#### WHAT IS BEING ASKED:
Filter this data down to the lines that hold "Cmcm", and copy them.
####################
crystal; space group; theory; remark; result
amorphous Ga25Sb16Te49Se10; -; ML-r²SCAN+rVV10; a learned potential made the glass; formation energy per atom (E_form) -0.22 eV/atom
monoclinic Zn₁₆NbW₇O₃₂; C2, No. 5; ML-HSE06 hybrid DFT; -; predicted band-gap energy 0.57 eV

Ba3Zr2O7 (Ccce), (010) surface
functional: ML-r2SCAN meta-GGA
surface energy per unit area: 0.61 J m⁻²

lithium palladium telluride (LiPd6Te) (I4/mmm, #139), (110) face
functional: ML-r2SCAN meta-GGA
surface energy per unit area: 1.20 J m⁻²

Er3HfN4 (Cmmm), (191) surface
functional: ML-r2SCAN meta-GGA
surface energy per unit area: 1.38 J m⁻²

Rb2GeBr2Cl4 (I4/mmm, #139), (101) face
functional: ML-r2SCAN+rVV10
surface energy per unit area: 0.19 J m⁻²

Learned estimates of DFT results for real and hypothetical materials (not simulated directly):

U5Ra6Ba4O25 (space group Pnma, orthorhombic)
functional: ML-r2SCAN meta-GGA
maximum phonon gap: 47 cm-1

Sb(0001)/Hf-terminated SrHfO3(010) interface
functional: ML-r2SCAN+rVV10
remark: this method failed a lab check
θc: 57 deg

C14H16N2 (space group P21/c)
functional: ML-r2SCAN+rVV10
predicted dE_g/d ln V: 1.27 eV

SnHfO4 (space group C2/m, monoclinic)
functional: ML-r2SCAN+U
predicted dE_g/d ln V: -8.49 eV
{"formula": "BiSbSiO6", "sg": "P312", "case": "interstitial O", "xc": "ML-r2SCAN with HSE06 band edges", "remark": "further charges may be stable", "(1+/0) level relative to the valence band maximum [eV]": 0.5}
{"formula": "ordered Zn₀.₅Cd₁.₅NiTeO₆", "sg": "Immm", "xc": "ML-r2SCAN+U", "remark": "without LO-TO splitting", "maximum zone-center phonon frequency (no LO-TO splitting) [cm⁻¹]": 742}
{"formula": "Si₁₋ₓGeₓ (x = 0.25)/Si₀.₆₅₆₂₅Ge₀.₂₈₁₂₅Sn₀.₀₆₂₅ heterojunction, pseudomorphic on Ge(001)", "xc": "ML-HSE06 with spin–orbit coupling", "remark": "this method failed a lab check", "VBO (Si₀.₇₅Ge₀.₂₅ − Si₀.₆₅₆₂₅Ge₀.₂₈₁₂₅Sn₀.₀₆₂₅) [eV]": -0.1}
{"formula": "TcYN₂", "sg": "P4₁22", "xc": "ML-r2SCAN", "E_f [eV/atom]": -1.0}
{"formula": "Ti₃Y₇N₇", "sg": "P6̄2c", "xc": "ML-r2SCAN", "predicted band gap [eV]": 0.0}
{"formula": "PdAs₂ on top of 6H-SiC(0001)", "xc": "ML-r2SCAN with HSE06 band edges", "remark": "this method failed a lab check", "Schottky barrier Φn [eV]": 1.0}
{"formula": "GaAg₂Ca₄", "sg": "P6₃/m", "xc": "ML-r2SCAN", "predicted band gap [eV]": 0.0}
{"formula": "Co₂NiTe₆", "sg": "P3̄1m", "xc": "ML-r2SCAN+rVV10", "incompressibility [GPa]": 55}
{"formula": "AgNa₆I₈", "sg": "Fm3̄m", "xc": "ML-r2SCAN+rVV10", "Drude plasma energy ħΩ_p [eV]": 1.2}
{"formula": "rock-salt CrC", "xc": "ML-r2SCAN", "room-temperature resistivity [uOhm cm]": 29}
{"formula": "RhIrMg₁₃Sr₃", "sg": "Pmmm", "xc": "ML-r2SCAN", "average linear thermal expansion coefficient at room temperature [ppm/K]": 17}
{"formula": "Mg2In2Te5", "sg": "C2", "case": "(201) surface", "xc": "an ML model of the study of adsorption in HSE06+D4 (starting from r2SCAN's structures)", "adsorption energy ΔE_F calculated with HSE06+D4 [eV]": -0.2}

# Predictions of a model fitted to DFT (not simulated directly)

According to ML-DFT-r2SCAN, BaSr5Zn6 (Cmmm) has an interband contribution to ε$_{2}$ at 1 eV of 20.4.
At the ML-DFT-r2SCAN level, Sn8Bi (I4/mmm) shows an interband contribution to ε$_{2}$ at 1 eV of 36.8.
According to ML-DFT-r2SCAN, orthorhombic IrNi$_{3}$Si$_{2}$ (iridium nickel silicide) (#72) has an interband contribution to ε$_{2}$ at 1 eV of 22.5.
At the ML-DFT-r2SCAN level, WB3 (P4/mmm) shows an interband contribution to ε$_{2}$ at 1 eV of 19.6.
At the ML-DFT-r2SCAN level, Dy15Nb5Ga8Ir12 (Fmm2) shows an interband contribution to ε$_{2}$ at 1 eV of 34.4.
According to ML-DFT-r2SCAN, monoclinic intermetallic La$_{2}$Pd$_{2}$Al$_{3}$ (#12) has an interband contribution to ε$_{2}$ at 1 eV of 36.5.
According to ML-DFT-r2SCAN, tetragonal Y$_{2}$RuCoC (yttrium ruthenium cobalt carbide) (#123) has an interband contribution to ε$_{2}$ at 1 eV of 26.3.
At the ML-DFT-r2SCAN level, tetragonal intermetallic WPt$_{12}$Ga$_{3}$ (#123) shows an interband contribution to ε$_{2}$ at 1 eV of 35.6.
At the ML-r²SCAN+rVV10 level, Y4LaS2 (Cmcm) shows an interband contribution to ε$_{2}$ at 1 eV of 25.7.
According to ML-DFT-r2SCAN, hexagonal Mn$_{6}$NbVSb$_{3}$ (manganese niobium vanadium antimonide) (#174) has an interband contribution to ε$_{2}$ at 1 eV of 30.3.
At the ML-DFT-r2SCAN level, rhombohedral Pd$_{3}$Ga$_{2}$S$_{2}$ (palladium gallium sulfide) (#166) shows an interband contribution to ε$_{2}$ at 1 eV of 26.1.
According to ML-DFT-r2SCAN, orthorhombic intermetallic Ti$_{3}$VZn$_{2}$ (#65) has an interband contribution to ε$_{2}$ at 1 eV of 30.8.
At the ML-DFT-r2SCAN level, orthorhombic intermetallic Sc$_{3}$ZnZr$_{4}$ (#25) shows an interband contribution to ε$_{2}$ at 1 eV of 41.0.
At the ML-DFT-r2SCAN level, YAgZnGa2 (I-4m2) shows an interband contribution to ε$_{2}$ at 1 eV of 22.7.
At the ML-DFT-r2SCAN level, tetragonal intermetallic YScCa (#107) shows an interband contribution to ε$_{2}$ at 1 eV of 30.1.
At the ML-DFT-r2SCAN level, CuAu5Si (P4/mmm) shows an interband contribution to ε$_{2}$ at 1 eV of 25.9.
According to ML-DFT-r2SCAN, hexagonal intermetallic YGa$_{2}$Zn (#194) has an interband contribution to ε$_{2}$ at 1 eV of 36.9.
At the ML-DFT-r2SCAN level, tetragonal Y$_{2}$BaO$_{2}$ (yttrium barium oxide) (#139) shows an interband contribution to ε$_{2}$ at 1 eV of 12.1.
At the ML-DFT-r2SCAN level, YPtOAl2 (I4mm) shows an interband contribution to ε$_{2}$ at 1 eV of 23.0.
At the ML-DFT-r2SCAN level, Sc3Zn2Cu6 (Pmmn) shows an interband contribution to ε$_{2}$ at 1 eV of 39.2.
According to ML-DFT-r2SCAN, tetragonal Co$_{5}$NiAs$_{2}$ (cobalt nickel arsenide) (#140) has an interband contribution to ε$_{2}$ at 1 eV of 40.4.
According to ML-DFT-r2SCAN, tetragonal intermetallic MgRh$_{5}$Ta$_{4}$ (#123) has an interband contribution to ε$_{2}$ at 1 eV of 22.4.
According to ML-DFT-r2SCAN, monoclinic intermetallic Y$_{2}$RhAu$_{2}$ (#15) has an interband contribution to ε$_{2}$ at 1 eV of 33.7.
According to ML-DFT-r2SCAN, tetragonal intermetallic NbFe$_{2}$Cu$_{7}$Au$_{10}$ (#123) has an interband contribution to ε$_{2}$ at 1 eV of 42.5.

## HgSe₃Zn₂ (space group Cc), Al on the Zn site
ML-r²SCAN+rVV10 with HSE06 band edges results
remark: further charges may be stable
donor level (0/+) above Ev: 1.42 eV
MgHg3O4 (space group Cm, no. 8)
functional: ML-r2SCANh
formation energy: -0.94 eV atom⁻¹

YPt2In (space group P21/m, no. 11), (101)-oriented surface
functional: ML-r2SCAN meta-GGA
vacuum work function: 3.88 eV

Tl2In(SeO4)2·6H2O (space group P21/c, no. 14), (010)-oriented surface, from the bulk band edges
functional: ML-r2SCAN meta-GGA
IP: 6.85 eV

Sr6P2N (space group P21/c, no. 14)
functional: ML-r2SCAN+rVV10
compression modulus: 33.2 GPa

# A fitted model's guesses for real and hypothetical materials (not first-principles results)

Calculations on the point defect V_{C} (q = 0) in Sm3GaC in Pnma, orthorhombic (C-rich) with ML-r²SCAN yield a formation energy E_f of 1.00 eV.
With ML-r2SCAN+rVV10, we obtain for the point defect V_{Se} (q = 0) in CsSmMgSe3 in Cmcm, orthorhombic (Se-rich) a formation energy E_f of 4.29 eV.
Calculations on the point defect V_{O} (q = 0) in CaNiPd3O8 in R-3m, rhombohedral (O-rich) with ML-r²SCAN yield a formation energy E_f of 1.87 eV.
With ML-r2SCAN+U, we obtain for the point defect Vac_{V} (q = 0) in Al2V3O6 in C2/m, monoclinic (V-rich) a formation energy E_f of 0.53 eV.
With ML-r²SCAN, we obtain for the point defect V_{Ge} (q = 0) in Na2GeAs2 in Ibam, orthorhombic (Ge-rich) a formation energy E_f of 1.64 eV.
Calculations on the point defect V_{Cu} (q = 0) in Cu2MgSiTe4 in I-42m, tetragonal (Cu-rich) with ML-r2SCAN+rVV10 yield a formation energy E_f of 0.17 eV.
Calculations on the point defect V_{Zn} (q = 0) in ZnSnSb2 in I-42d, tetragonal (Zn-rich) with ML-r2SCAN+rVV10 yield a formation energy E_f of 1.28 eV.
Calculations on the point defect V_{Sc} (q = 0) in Sc5Pt6In in Immm, orthorhombic (Sc-rich) with ML-r²SCAN yield a formation energy E_f of 2.65 eV.
With ML-r²SCAN, we obtain for the point defect V_{Ga} (q = 0) in Rh4PdGa2Al3 in P21, monoclinic (Ga-rich) a formation energy E_f of 2.15 eV.
Calculations on the point defect V_{B} (q = 0) in GeB8 in I41/amd, tetragonal (B-rich) with ML-r²SCAN yield a formation energy E_f of 3.11 eV.
Calculations on the point defect V_{O} (q = 0) in Li4Cu3Ni3Pd2O16 in Cm, monoclinic (O-rich) with ML-r²SCAN yield a formation energy E_f of 0.71 eV.
Calculations on the point defect V_{Zn} (q = 0) in ordered Zr2.5Ti0.5Zn2 in P4/mmm, tetragonal (Zn-rich) with ML-r²SCAN yield a formation energy E_f of 1.81 eV.
Calculations on the point defect V_{O} (q = 0) in Y2MoO5(O2) in P2/c, monoclinic (O-rich) with ML-r²SCAN yield a formation energy E_f of 0.71 eV.
Calculations on the point defect V_{P} (q = 0) in Fr2PdP2 in Cmcm, orthorhombic (P-rich) with ML-r2SCAN+rVV10 yield a formation energy E_f of 2.56 eV.
Calculations on the point defect Vac_{O} (q = 0) in Mg2V2CuNi2O10 in P-1, triclinic (O-rich) with ML-r²SCAN yield a formation energy E_f of 3.53 eV.
Calculations on the point defect V_{O} (q = 0) in double perovskite La2CoMnO6 in P21/c, monoclinic (O-rich) with ML-r²SCAN yield a formation energy E_f of 4.04 eV.
Calculations on a neutral Ti vacancy in Hf2TiRh5 in Cmmm (Ti-rich) with ML-r²SCAN yield a formation energy E_f of 3.99 eV.
Calculations on a neutral Te vacancy in Cs2Cr3Te4 in C2 (Te-rich) with ML-r2SCAN+rVV10 yield a formation energy E_f of 2.75 eV.
Calculations on the point defect V_{Pt} (q = 0) in SiGePt3 in P-6m2, hexagonal (Pt-rich) with ML-r²SCAN yield a formation energy E_f of 0.80 eV.
Calculations on the point defect Vac_{V} (q = 0) in Ta3V6GeMo2C8 in P4/mmm, tetragonal (V-rich) with ML-r²SCAN yield a formation energy E_f of 2.40 eV.
With ML-r²SCAN, we obtain for the point defect Vac_{Fe} (q = 0) in Ti2VGaFe2Pd2Pb2 in P-1, triclinic (Fe-rich) a formation energy E_f of 0.54 eV.
Calculations on the point defect V_{O} (q = 0) in Nd2SnO5 in P21/c, monoclinic (O-rich) with ML-r²SCAN yield a formation energy E_f of 3.54 eV.
Calculations on the point defect V_{Ba} (q = 0) in Ba3Sr4O7 in Immm, orthorhombic (Ba-rich) with ML-r²SCAN yield a formation energy E_f of 6.88 eV.
Calculations on a neutral S vacancy in Si2Te3S in P-6m2 (S-rich) with ML-r2SCAN+rVV10 yield a formation energy E_f of 1.98 eV.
####################
#### EXERCISE OUTPUT:
At the ML-r²SCAN+rVV10 level, Y4LaS2 (Cmcm) shows an interband contribution to ε$_{2}$ at 1 eV of 25.7.
With ML-r2SCAN+rVV10, we obtain for the point defect V_{Se} (q = 0) in CsSmMgSe3 in Cmcm, orthorhombic (Se-rich) a formation energy E_f of 4.29 eV.
Calculations on the point defect V_{P} (q = 0) in Fr2PdP2 in Cmcm, orthorhombic (P-rich) with ML-r2SCAN+rVV10 yield a formation energy E_f of 2.56 eV.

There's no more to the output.